Required action ▸ Every line from the one containing "mean): 2.583 m0" to the one containing "## alpha-silicon nitride" in the records below, both included, must be set down exactly, and no other line.

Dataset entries
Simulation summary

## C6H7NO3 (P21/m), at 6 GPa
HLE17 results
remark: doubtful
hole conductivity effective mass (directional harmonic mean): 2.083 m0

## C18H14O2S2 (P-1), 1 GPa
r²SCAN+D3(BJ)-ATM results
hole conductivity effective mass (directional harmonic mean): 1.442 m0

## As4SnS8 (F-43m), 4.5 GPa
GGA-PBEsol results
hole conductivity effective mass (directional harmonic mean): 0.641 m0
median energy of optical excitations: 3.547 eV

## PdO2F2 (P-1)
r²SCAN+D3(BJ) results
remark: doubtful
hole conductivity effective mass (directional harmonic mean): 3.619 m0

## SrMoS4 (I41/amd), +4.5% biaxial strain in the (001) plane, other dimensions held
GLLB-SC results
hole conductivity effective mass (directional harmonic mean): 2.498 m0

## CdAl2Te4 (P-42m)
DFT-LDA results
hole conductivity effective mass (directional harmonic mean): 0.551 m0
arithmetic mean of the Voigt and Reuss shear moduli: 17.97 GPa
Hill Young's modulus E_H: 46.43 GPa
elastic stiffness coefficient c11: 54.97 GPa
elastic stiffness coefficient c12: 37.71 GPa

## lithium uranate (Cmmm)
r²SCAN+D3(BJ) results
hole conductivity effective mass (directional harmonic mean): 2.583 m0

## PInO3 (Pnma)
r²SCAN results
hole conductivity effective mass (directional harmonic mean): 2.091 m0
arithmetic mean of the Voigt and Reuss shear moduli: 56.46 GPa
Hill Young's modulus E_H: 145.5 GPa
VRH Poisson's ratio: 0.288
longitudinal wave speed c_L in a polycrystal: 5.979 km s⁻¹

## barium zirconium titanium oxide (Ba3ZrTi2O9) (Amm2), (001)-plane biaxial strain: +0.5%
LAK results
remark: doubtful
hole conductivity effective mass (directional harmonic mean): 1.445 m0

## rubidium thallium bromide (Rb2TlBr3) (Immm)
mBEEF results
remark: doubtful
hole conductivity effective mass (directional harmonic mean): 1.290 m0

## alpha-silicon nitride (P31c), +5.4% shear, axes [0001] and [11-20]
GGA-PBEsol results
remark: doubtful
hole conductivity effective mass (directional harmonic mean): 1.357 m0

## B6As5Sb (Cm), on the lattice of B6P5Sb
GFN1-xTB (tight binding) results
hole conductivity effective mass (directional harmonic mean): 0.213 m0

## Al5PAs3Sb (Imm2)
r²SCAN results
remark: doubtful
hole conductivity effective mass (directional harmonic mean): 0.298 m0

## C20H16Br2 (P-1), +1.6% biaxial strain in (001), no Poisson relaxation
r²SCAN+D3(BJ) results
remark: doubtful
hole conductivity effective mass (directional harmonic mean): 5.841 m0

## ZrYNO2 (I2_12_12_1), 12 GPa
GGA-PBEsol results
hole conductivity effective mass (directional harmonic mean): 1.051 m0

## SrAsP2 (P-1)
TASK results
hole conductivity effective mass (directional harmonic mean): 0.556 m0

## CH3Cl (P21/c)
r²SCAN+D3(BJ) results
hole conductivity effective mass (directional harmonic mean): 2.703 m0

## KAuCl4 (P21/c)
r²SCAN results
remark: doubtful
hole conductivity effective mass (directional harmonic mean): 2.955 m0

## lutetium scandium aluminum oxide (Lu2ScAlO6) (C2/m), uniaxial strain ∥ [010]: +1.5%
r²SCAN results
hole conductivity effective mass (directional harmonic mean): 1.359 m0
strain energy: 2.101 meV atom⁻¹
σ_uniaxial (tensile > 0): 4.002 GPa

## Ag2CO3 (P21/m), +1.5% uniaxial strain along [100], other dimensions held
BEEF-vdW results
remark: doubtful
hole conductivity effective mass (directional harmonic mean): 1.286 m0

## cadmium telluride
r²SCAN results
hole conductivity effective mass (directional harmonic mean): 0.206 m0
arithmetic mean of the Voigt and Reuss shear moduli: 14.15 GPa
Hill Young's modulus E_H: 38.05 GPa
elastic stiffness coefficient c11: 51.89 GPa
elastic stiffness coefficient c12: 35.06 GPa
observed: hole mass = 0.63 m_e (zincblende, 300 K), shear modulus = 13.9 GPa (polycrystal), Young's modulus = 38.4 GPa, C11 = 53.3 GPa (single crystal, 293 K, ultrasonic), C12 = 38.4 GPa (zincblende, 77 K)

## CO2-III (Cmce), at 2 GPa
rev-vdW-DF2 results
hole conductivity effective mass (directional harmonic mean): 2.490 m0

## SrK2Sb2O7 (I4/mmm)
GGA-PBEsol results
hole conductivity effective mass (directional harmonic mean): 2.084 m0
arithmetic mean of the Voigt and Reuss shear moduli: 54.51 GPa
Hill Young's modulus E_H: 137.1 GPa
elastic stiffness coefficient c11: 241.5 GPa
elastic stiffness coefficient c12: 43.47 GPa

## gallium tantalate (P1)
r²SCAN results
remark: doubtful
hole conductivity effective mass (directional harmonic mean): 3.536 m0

Response to this task ▸
hole conductivity effective mass (directional harmonic mean): 2.583 m0

## PInO3 (Pnma)
r²SCAN results
hole conductivity effective mass (directional harmonic mean): 2.091 m0
arithmetic mean of the Voigt and Reuss shear moduli: 56.46 GPa
Hill Young's modulus E_H: 145.5 GPa
VRH Poisson's ratio: 0.288
longitudinal wave speed c_L in a polycrystal: 5.979 km s⁻¹

## barium zirconium titanium oxide (Ba3ZrTi2O9) (Amm2), (001)-plane biaxial strain: +0.5%
LAK results
remark: doubtful
hole conductivity effective mass (directional harmonic mean): 1.445 m0

## rubidium thallium bromide (Rb2TlBr3) (Immm)
mBEEF results
remark: doubtful
hole conductivity effective mass (directional harmonic mean): 1.290 m0

## alpha-silicon nitride (P31c), +5.4% shear, axes [0001] and [11-20]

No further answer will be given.